ASSIGNED TASK: Transcribe each record exactly as it appears.

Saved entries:
----

First-principles data

a 6-atom Ru cluster on bare MgO(100), lowest heaped or upright form
functional: r²SCAN+rVV10
min. d(Ru–Ru), intracluster: 2.29 angstrom
distance to the nearest surface O atom: 2.19 angstrom
net Bader charge of the cluster: -0.48 e
cluster-projected net spin moment, Hirshfeld scheme: 3.5 μ_B
adhesion energy relative to the free cluster frozen in its supported geometry (positive = bound): 5.10 eV

gas-phase dissociation i-C4H10 → iPr + CH3, parent molecule: isobutane
functional: ωB97M-V//ωB97X-D3(BJ)
remark: not checked against measurements
energy required to break the bond at T = 0 K: 3.69 eV

amorphous SiO2 with 4.1 OH per nm², band of the skeletal bend at N bonded to two C and Si (mixed with the skeletal bend at Si bonded to two C, N and O; one mode per cell) at the reacting site after the step O-H* + SiMe3(NMe2) → O-SiMe2(NMe2)* + CH4, 1.5 nm² cell
functional: rev-vdW-DF2
remark: not checked against measurements; one small patch, and a learned potential made the glass; the product may have lower forms; less sure, as it couples to atoms that were held
integrated IR absorption intensity per cell, polarised along the surface normal: 6.7 km/mol

AlRh (space group Pm-3m, No. 221), Rh vacancy defect (v_Rh)
functional: PBEsol + dilute-defect thermodynamics with r²SCAN vibrations
remark: the same calculation in r2SCAN missed its lab check on diffusion in compounds
base-10 logarithm of the equilibrium number of defects per lattice site at 400 °C in the stoichiometric compound: -8.4
log10 of the equilibrium defect concentration per lattice site at 400 °C with 0.2 at.% excess Al: -2.4
log10 of the equilibrium defect concentration per lattice site at 400 °C with 0.2 at.% excess Rh: -14.3

interstitial Ir in amorphous Hf₄₁Si₁₁N₄₈, atom relaxed after insertion at the largest voids, unweighted mean over sites
functional: r²SCAN
remark: a learned potential made the glass
Bader charge of Ir at the saddle point of the lowest-barrier hop: -1.55 e
Bader atomic volume of Ir at the saddle point of the lowest-barrier jump: 25.2 Å^3
magnetic moment of Ir at the saddle point of the lowest-barrier hop: 0.0 μ_B
Ir nearest-neighbor distance in the transition state of the easiest hop: 2.18 angstrom

Pt5CdAs (space group P4/mmm), r2SCAN structure
functional: PBEsol + Boltzmann transport with a constant mean free path
remark: the same calculation in r2SCAN missed its lab check
low-field Hall coefficient R0 for H ∥ a at T = 295 K: 6.65 ×10⁻¹⁰ m³/C
295 K low-field ordinary Hall coefficient (B along c, electrons negative, holes positive): 3.03 ×10⁻¹⁰ m³/C
direction-averaged initial slope dρ_H/dB of the ordinary Hall resistivity at 295 K (negative if electron-like): 5.44 ×10⁻¹⁰ m³/C

w-Al₀.₇₅Sc₀.₂₅N with 6.25% O on the anion sublattice and 2.08% compensating vacancies on the cation sublattice, (0001) film, εxx = εyy = -2%, single SQS cell (Al₃₅Sc₁₂N₄₅O₃)
functional: r²SCAN
remark: not checked against measurements
low-frequency dielectric constant for E ⊥ c, clamped cell: 8.67
ε33^S (static): 10.85

aqueous species Co(C₅H₅N)(H₂O)₅²⁺, octahedral, quartet, ligand bound by 1 ring N; ligand, in any protonation state: pyridine
functional: ωB97M-V/SMD//B3LYP-D4 with no outer waters
WBI between Co and the donor N atom in the ligand ring: 0.22
min. Co–O(aqua) Wiberg bond order (WBO): 0.15
Co–H₂O Wiberg bond order (highest value): 0.16

a-In–Ga–Zn–O with cation ratio In:Ga:Zn = 2:1:2, Zn atom (neighbours O at 1.93, 1.96 and 2.01 Å; nearest metal Zn at 2.81 Å; 1.47 Å from the defect) with the most spin in its sphere at an O vacancy (charge +1; the missing O was bonded to 1 In and 3 Zn; nearest metals Zn at 1.5 Å, Zn at 2.1 Å, In at 2.5 Å, Zn at 3.5 Å and Ga at 3.6 Å)
functional: HSE06 on r²SCAN geometries
remark: not checked against measurements; a learned potential made the glass; it may ionize in a larger cell; the isotropic part lacks core polarization; this form is never the stable one in HSE06
isotropic ⁶⁷Zn hyperfine coupling constant: 397 MHz
smallest-magnitude principal value of the ⁶⁷Zn hyperfine tensor: 386 MHz
principal ⁶⁷Zn hyperfine coupling constant of intermediate magnitude: 387 MHz
principal ⁶⁷Zn hyperfine coupling constant of largest magnitude: 420 MHz

Cl⁻ formation from gaseous WSCl₄ by electron-induced ion-pair dissociation, leaving WSCl₃⁺
functional: r²SCAN-D4//ωB97X-D3(BJ)
remark: not checked against measurements
reaction threshold energy from thermochemistry at 0 K: 7.09 eV

the gas-phase reaction Cr(CO)5(SMe2) → Cr(CO)5 + Me2S
functional: PBE0-D3(BJ)
Cr-S bond length to the leaving ligand in the reactant: 2.405 angstrom
total WMBO to the leaving ligand: 0.35
relaxed force constant of the dissociating bond: 102 N/m
Bader charge of the leaving ligand in the reactant: 0.13 e
vertical bond dissociation energy, electronic energy only: 153 kJ/mol

a-InGaZnO₄ at a low density of 5.24 g/cm³, Ga atom (bonded to 4 O; 3.89 Å from the defect) at interstitial H (charge -1; as a hydroxyl; nearest metals Ga at 2.4 Å, Zn at 2.5 Å, Zn at 2.5 Å, In at 2.6 Å and In at 3.1 Å)
functional: LAK on r²SCAN geometries
remark: such values missed their lab check; a learned potential made the glass; metals trap two of the electrons, and in HSE06 such forms are almost never as stable as charge +1; includes a lasting rearrangement of the glass
⁷¹Ga QCC (C_Q): -10.6 MHz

----

WRITTEN ANSWER:
First-principles data

a 6-atom Ru cluster on bare MgO(100), lowest heaped or upright form
functional: r²SCAN+rVV10
min. d(Ru–Ru), intracluster: 2.29 angstrom
distance to the nearest surface O atom: 2.19 angstrom
net Bader charge of the cluster: -0.48 e
cluster-projected net spin moment, Hirshfeld scheme: 3.5 μ_B
adhesion energy relative to the free cluster frozen in its supported geometry (positive = bound): 5.10 eV

gas-phase dissociation i-C4H10 → iPr + CH3, parent molecule: isobutane
functional: ωB97M-V//ωB97X-D3(BJ)
remark: not checked against measurements
energy required to break the bond at T = 0 K: 3.69 eV

amorphous SiO2 with 4.1 OH per nm², band of the skeletal bend at N bonded to two C and Si (mixed with the skeletal bend at Si bonded to two C, N and O; one mode per cell) at the reacting site after the step O-H* + SiMe3(NMe2) → O-SiMe2(NMe2)* + CH4, 1.5 nm² cell
functional: rev-vdW-DF2
remark: not checked against measurements; one small patch, and a learned potential made the glass; the product may have lower forms; less sure, as it couples to atoms that were held
integrated IR absorption intensity per cell, polarised along the surface normal: 6.7 km/mol

AlRh (space group Pm-3m, No. 221), Rh vacancy defect (v_Rh)
functional: PBEsol + dilute-defect thermodynamics with r²SCAN vibrations
remark: the same calculation in r2SCAN missed its lab check on diffusion in compounds
base-10 logarithm of the equilibrium number of defects per lattice site at 400 °C in the stoichiometric compound: -8.4
log10 of the equilibrium defect concentration per lattice site at 400 °C with 0.2 at.% excess Al: -2.4
log10 of the equilibrium defect concentration per lattice site at 400 °C with 0.2 at.% excess Rh: -14.3

interstitial Ir in amorphous Hf₄₁Si₁₁N₄₈, atom relaxed after insertion at the largest voids, unweighted mean over sites
functional: r²SCAN
remark: a learned potential made the glass
Bader charge of Ir at the saddle point of the lowest-barrier hop: -1.55 e
Bader atomic volume of Ir at the saddle point of the lowest-barrier jump: 25.2 Å^3
magnetic moment of Ir at the saddle point of the lowest-barrier hop: 0.0 μ_B
Ir nearest-neighbor distance in the transition state of the easiest hop: 2.18 angstrom

Pt5CdAs (space group P4/mmm), r2SCAN structure
functional: PBEsol + Boltzmann transport with a constant mean free path
remark: the same calculation in r2SCAN missed its lab check
low-field Hall coefficient R0 for H ∥ a at T = 295 K: 6.65 ×10⁻¹⁰ m³/C
295 K low-field ordinary Hall coefficient (B along c, electrons negative, holes positive): 3.03 ×10⁻¹⁰ m³/C
direction-averaged initial slope dρ_H/dB of the ordinary Hall resistivity at 295 K (negative if electron-like): 5.44 ×10⁻¹⁰ m³/C

w-Al₀.₇₅Sc₀.₂₅N with 6.25% O on the anion sublattice and 2.08% compensating vacancies on the cation sublattice, (0001) film, εxx = εyy = -2%, single SQS cell (Al₃₅Sc₁₂N₄₅O₃)
functional: r²SCAN
remark: not checked against measurements
low-frequency dielectric constant for E ⊥ c, clamped cell: 8.67
ε33^S (static): 10.85

aqueous species Co(C₅H₅N)(H₂O)₅²⁺, octahedral, quartet, ligand bound by 1 ring N; ligand, in any protonation state: pyridine
functional: ωB97M-V/SMD//B3LYP-D4 with no outer waters
WBI between Co and the donor N atom in the ligand ring: 0.22
min. Co–O(aqua) Wiberg bond order (WBO): 0.15
Co–H₂O Wiberg bond order (highest value): 0.16

a-In–Ga–Zn–O with cation ratio In:Ga:Zn = 2:1:2, Zn atom (neighbours O at 1.93, 1.96 and 2.01 Å; nearest metal Zn at 2.81 Å; 1.47 Å from the defect) with the most spin in its sphere at an O vacancy (charge +1; the missing O was bonded to 1 In and 3 Zn; nearest metals Zn at 1.5 Å, Zn at 2.1 Å, In at 2.5 Å, Zn at 3.5 Å and Ga at 3.6 Å)
functional: HSE06 on r²SCAN geometries
remark: not checked against measurements; a learned potential made the glass; it may ionize in a larger cell; the isotropic part lacks core polarization; this form is never the stable one in HSE06
isotropic ⁶⁷Zn hyperfine coupling constant: 397 MHz
smallest-magnitude principal value of the ⁶⁷Zn hyperfine tensor: 386 MHz
principal ⁶⁷Zn hyperfine coupling constant of intermediate magnitude: 387 MHz
principal ⁶⁷Zn hyperfine coupling constant of largest magnitude: 420 MHz

Cl⁻ formation from gaseous WSCl₄ by electron-induced ion-pair dissociation, leaving WSCl₃⁺
functional: r²SCAN-D4//ωB97X-D3(BJ)
remark: not checked against measurements
reaction threshold energy from thermochemistry at 0 K: 7.09 eV

the gas-phase reaction Cr(CO)5(SMe2) → Cr(CO)5 + Me2S
functional: PBE0-D3(BJ)
Cr-S bond length to the leaving ligand in the reactant: 2.405 angstrom
total WMBO to the leaving ligand: 0.35
relaxed force constant of the dissociating bond: 102 N/m
Bader charge of the leaving ligand in the reactant: 0.13 e
vertical bond dissociation energy, electronic energy only: 153 kJ/mol

a-InGaZnO₄ at a low density of 5.24 g/cm³, Ga atom (bonded to 4 O; 3.89 Å from the defect) at interstitial H (charge -1; as a hydroxyl; nearest metals Ga at 2.4 Å, Zn at 2.5 Å, Zn at 2.5 Å, In at 2.6 Å and In at 3.1 Å)
functional: LAK on r²SCAN geometries
remark: such values missed their lab check; a learned potential made the glass; metals trap two of the electrons, and in HSE06 such forms are almost never as stable as charge +1; includes a lasting rearrangement of the glass
⁷¹Ga QCC (C_Q): -10.6 MHz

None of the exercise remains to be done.